» **Your task**
Please output the entries below exactly as they are.

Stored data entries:
____________

Simulation summary

Formula  Symmetry  Case  lab value  Functional  Remark  Result
Al3As4In3N2  P3m1, trigonal  at 1 GPa  -  DFT (PBEsol)  -  relative volume variation -1.277 %
ordered Hf0.5Ti0.5O2  Pmmn, orthorhombic  -  Hf0.5Ti0.5O2 (Pbcn): density = 7.21 g/cm³  DFT (PBE)  -  theoretical density 7.436 g/cm3; mean distance to the closest neighbouring atom 1.980 angstrom; length of lattice vector a 3.460 angstrom; unit-cell parameter b 3.551 angstrom; unit cell dimension c 10.55 angstrom; mean bond length between the Ti site and its 4 nearest neighbours 1.950 angstrom
In3GaSe4  P3m1  +2% uniaxial strain along [11-20], other dimensions held  -  PBE+D3(BJ)  doubtful: the gap is so narrow that the bands may be inverted  orientationally averaged effective hole mass (harmonic average) 0.089 mₑ
Ge2Si  Pmn21  -  -  DFT (PBE)  -  speed of sound (shear waves, polycrystal) 3.520 km s⁻¹; Debye temperature (elastic) 408.2 K
ordered Sn0.5Si0.5Se2  C2, monoclinic  -  -  HSE06@PBE  -  calculated smallest valence-to-conduction band gap at the same k-point 1.790 eV
VPtSe2Te2  P3m1  -  -  rev-vdW-DF2  -  cell volume per atom 23.3 Å³/atom
Ge3N8SiSn2  C2/m, monoclinic  -  -  DFT (PBE)  -  heat of formation 0.06 eV atom⁻¹
GePb2Se3  P3m1, trigonal  P3m1 order with 33% unlike pairs  -  PET-MAD-S 1.6 (machine-learned potential)  -  heat of formation -0.48 eV atom⁻¹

____________

» **Response to this exercise**
Simulation summary

Formula  Symmetry  Case  lab value  Functional  Remark  Result
Al3As4In3N2  P3m1, trigonal  at 1 GPa  -  DFT (PBEsol)  -  relative volume variation -1.277 %
ordered Hf0.5Ti0.5O2  Pmmn, orthorhombic  -  Hf0.5Ti0.5O2 (Pbcn): density = 7.21 g/cm³  DFT (PBE)  -  theoretical density 7.436 g/cm3; mean distance to the closest neighbouring atom 1.980 angstrom; length of lattice vector a 3.460 angstrom; unit-cell parameter b 3.551 angstrom; unit cell dimension c 10.55 angstrom; mean bond length between the Ti site and its 4 nearest neighbours 1.950 angstrom
In3GaSe4  P3m1  +2% uniaxial strain along [11-20], other dimensions held  -  PBE+D3(BJ)  doubtful: the gap is so narrow that the bands may be inverted  orientationally averaged effective hole mass (harmonic average) 0.089 mₑ
Ge2Si  Pmn21  -  -  DFT (PBE)  -  speed of sound (shear waves, polycrystal) 3.520 km s⁻¹; Debye temperature (elastic) 408.2 K
ordered Sn0.5Si0.5Se2  C2, monoclinic  -  -  HSE06@PBE  -  calculated smallest valence-to-conduction band gap at the same k-point 1.790 eV
VPtSe2Te2  P3m1  -  -  rev-vdW-DF2  -  cell volume per atom 23.3 Å³/atom
Ge3N8SiSn2  C2/m, monoclinic  -  -  DFT (PBE)  -  heat of formation 0.06 eV atom⁻¹
GePb2Se3  P3m1, trigonal  P3m1 order with 33% unlike pairs  -  PET-MAD-S 1.6 (machine-learned potential)  -  heat of formation -0.48 eV atom⁻¹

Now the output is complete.